= PROBLEM =
Below are records; please set down exactly the lines from the first through the one containing "melt-quenched amorphous 29.9La2O3-39SiO2-31.2TiO2".

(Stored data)
..............................

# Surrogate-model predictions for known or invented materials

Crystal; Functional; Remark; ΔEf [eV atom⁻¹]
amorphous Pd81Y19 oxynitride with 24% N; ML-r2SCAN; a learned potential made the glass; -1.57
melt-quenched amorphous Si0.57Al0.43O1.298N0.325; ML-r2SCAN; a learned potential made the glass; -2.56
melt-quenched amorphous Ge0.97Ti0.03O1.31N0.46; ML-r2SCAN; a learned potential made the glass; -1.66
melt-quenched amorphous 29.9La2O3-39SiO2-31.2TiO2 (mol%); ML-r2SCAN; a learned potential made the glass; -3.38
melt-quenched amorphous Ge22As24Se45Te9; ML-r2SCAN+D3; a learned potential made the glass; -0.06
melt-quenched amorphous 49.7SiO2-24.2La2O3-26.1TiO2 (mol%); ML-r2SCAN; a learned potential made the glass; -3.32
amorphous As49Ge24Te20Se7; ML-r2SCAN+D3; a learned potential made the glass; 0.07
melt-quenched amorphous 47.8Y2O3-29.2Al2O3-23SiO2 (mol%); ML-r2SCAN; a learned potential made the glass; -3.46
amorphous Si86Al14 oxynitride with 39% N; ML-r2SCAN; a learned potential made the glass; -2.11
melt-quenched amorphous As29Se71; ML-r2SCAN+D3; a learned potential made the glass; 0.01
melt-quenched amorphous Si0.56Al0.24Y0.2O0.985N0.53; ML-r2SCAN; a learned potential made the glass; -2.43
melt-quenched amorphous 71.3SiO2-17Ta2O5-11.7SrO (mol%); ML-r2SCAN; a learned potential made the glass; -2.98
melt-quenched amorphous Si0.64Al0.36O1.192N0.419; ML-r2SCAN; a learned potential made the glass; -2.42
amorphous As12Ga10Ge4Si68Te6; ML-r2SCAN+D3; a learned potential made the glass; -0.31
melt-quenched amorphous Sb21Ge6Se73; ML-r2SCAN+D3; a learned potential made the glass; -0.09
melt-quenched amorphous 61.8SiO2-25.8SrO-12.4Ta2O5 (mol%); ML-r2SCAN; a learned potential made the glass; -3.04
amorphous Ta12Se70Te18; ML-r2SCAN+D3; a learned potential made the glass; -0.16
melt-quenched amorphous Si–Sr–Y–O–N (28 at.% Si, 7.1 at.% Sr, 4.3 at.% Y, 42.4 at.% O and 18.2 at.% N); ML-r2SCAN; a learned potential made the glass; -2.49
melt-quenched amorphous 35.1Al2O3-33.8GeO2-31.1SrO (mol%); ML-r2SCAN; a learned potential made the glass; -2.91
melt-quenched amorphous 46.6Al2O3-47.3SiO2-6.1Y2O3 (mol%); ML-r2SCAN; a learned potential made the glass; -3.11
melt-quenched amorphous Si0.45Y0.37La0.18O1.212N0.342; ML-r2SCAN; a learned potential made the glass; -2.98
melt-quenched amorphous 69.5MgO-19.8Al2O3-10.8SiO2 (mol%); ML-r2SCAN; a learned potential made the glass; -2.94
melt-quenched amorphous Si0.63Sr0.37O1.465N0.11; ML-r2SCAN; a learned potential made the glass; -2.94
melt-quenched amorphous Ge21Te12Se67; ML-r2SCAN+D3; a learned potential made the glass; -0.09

..............................

= RESPONSE TO THE TASK =
# Surrogate-model predictions for known or invented materials

Crystal; Functional; Remark; ΔEf [eV atom⁻¹]
amorphous Pd81Y19 oxynitride with 24% N; ML-r2SCAN; a learned potential made the glass; -1.57
melt-quenched amorphous Si0.57Al0.43O1.298N0.325; ML-r2SCAN; a learned potential made the glass; -2.56
melt-quenched amorphous Ge0.97Ti0.03O1.31N0.46; ML-r2SCAN; a learned potential made the glass; -1.66
melt-quenched amorphous 29.9La2O3-39SiO2-31.2TiO2 (mol%); ML-r2SCAN; a learned potential made the glass; -3.38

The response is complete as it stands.